Task to carry out: Copy every line from the data below in which the string "unit" can be found.

Exercise inputs:
Estimates from a network trained on simulations for materials that may not exist (not simulated directly).

compound & symmetry & system & functional & remark & result \\
\hline
film of Pt$_2$Si on 6H-SiC (000$\bar{1}$) & - & - & ML-r2SCAN with HSE06 band edges & this method failed a lab check & barrier height Φ$_{Bn}$ 0.95 eV \\
Pm-3m TlBr(100) on P63/mmc BN(0001) & - & - & ML-r2SCAN+rVV10 with HSE06 band edges & - & valence band offset (TlBr relative to BN) 1.79 eV \\
trigonal Y$_2$S(01$\bar{1}$2) slab & P$\bar{3}$m1, No. 164 & - & ML-r2SCAN+rVV10 & - & surface energy per unit area 0.97 J/m^2 \\
interface between NiAl (110) and AlN (11$\bar{2}$0) (wurtzite type) & - & - & ML-r2SCAN+rVV10 with HSE06 band edges & - & barrier height Φ$_{Bn}$ 2.95 eV \\
full-Heusler Li$_2$TlBi & - & - & ML-r2SCAN & - & average electron effective mass 0.148 m_e \\
film of Au$_5$Sn on CdS (10$\bar{1}$0) & - & - & ML-r2SCAN & - & γ$_{int}$ 0.31 J/m^2 \\
NiTe22Pd10 & P63/mmc & - & ML-r2SCAN & - & room-temperature resistivity 67 μΩ·cm \\
NaNbO3/SrHfO3 on NaNbO3(001) & - & - & an ML model of a dielectric-dependent hybrid+SOC & this method failed a lab check & valence band offset (NaNbO$_3$ relative to SrHfO$_3$) 0.17 eV \\
In5Mn6Sb & Immm & - & ML-r2SCAN & - & estimated bandgap 0.00 eV \\
AlGaN (Al content 87.5%)/InGaN (In content 12.5%), (0001) orientation, at the in-plane lattice constant of ZnO & - & - & ML-HSE06+SOC & this method failed a lab check & conduction band offset (In$_{0.125}$Ga$_{0.875}$N relative to Al$_{0.875}$Ga$_{0.125}$N) -1.37 eV \\
tetragonal Sr$_2$NiPd$_3$Ga$_4$ & P$\bar{4}$m2, No. 115 & - & ML-r2SCAN & - & estimated bandgap 0.00 eV \\
amorphous (Al$_{0.73}$La$_{0.17}$B$_{0.1}$)$_2$O$_3$ & - & - & ML-r2SCAN & a learned potential made the glass & static relative permittivity 10.9 \\
bilayer of VSe$_2$Br$_2$ & - & - & ML-r2SCAN+rVV10 & this method failed a lab check & reversible work of separation per unit interface area 0.229 J/m^2 \\
amorphous Al78Mg15La7 oxynitride with 40% N & - & - & ML-r2SCAN & a learned potential made the glass & formation energy E$_f$ -2.32 eV/atom \\
Ga2AsP & P-4m2 & Mg on Ga's site & ML-HSE06 & further charges may be stable & (0/−) acceptor level above the valence band 0.03 eV \\
monoclinic Zr$_2$O$_3$(CO$_3$) & P2$_1$/c, No. 14 & - & ML-r2SCAN & - & average LTC at 300 K excluding isotope scattering, from r2SCAN Boltzmann transport calculations 4.1 W/m·K \\
tetragonal Fr$_3$Ni$_2$F$_7$ & I4/mmm, No. 139 & - & ML-r2SCAN+U & - & m$_h$ 12.2 m_e \\
amorphous Mg56Si44 oxynitride with 5% N & - & - & ML-r2SCAN+rVV10 & a learned potential made the glass & density ρ 2.84 g/cm3 \\
cubic La (100)/CuAlS$_2$ (101) interface & - & - & ML-r2SCAN+rVV10 with HSE06 band edges & this method failed a lab check & barrier height Φ$_{Bn}$ 1.02 eV \\
TaW on amorphous SiO2 & - & - & ML-r2SCAN & a learned potential made the glass & unrelaxed W$_{sep}$ 2.35 J/m^2 \\
Rb2PdCl6 & Fm-3m & (110) surface & ML-r2SCAN+rVV10 & - & surface energy per unit area 0.23 J/m^2 \\
hexagonal Ga$_3$AlSe$_4$ & P6$_3$mc, No. 186 & - & ML-r2SCAN & - & average LTC at 300 K excluding isotope scattering, from r2SCAN Boltzmann transport calculations 17.1 W/m·K \\
W(110) on SiC(110) (zinc blende structure) & - & - & ML-r2SCAN+rVV10 & this method failed a lab check & interfacial cleavage energy 4.24 J/m^2 \\
film of Nb$_3$Ga on Si (001), with interfacial Pt & - & - & ML-r2SCAN & - & γ$_{int}$ -0.02 J/m^2 \\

Result:
trigonal Y$_2$S(01$\bar{1}$2) slab & P$\bar{3}$m1, No. 164 & - & ML-r2SCAN+rVV10 & - & surface energy per unit area 0.97 J/m^2 \\
bilayer of VSe$_2$Br$_2$ & - & - & ML-r2SCAN+rVV10 & this method failed a lab check & reversible work of separation per unit interface area 0.229 J/m^2 \\
Rb2PdCl6 & Fm-3m & (110) surface & ML-r2SCAN+rVV10 & - & surface energy per unit area 0.23 J/m^2 \\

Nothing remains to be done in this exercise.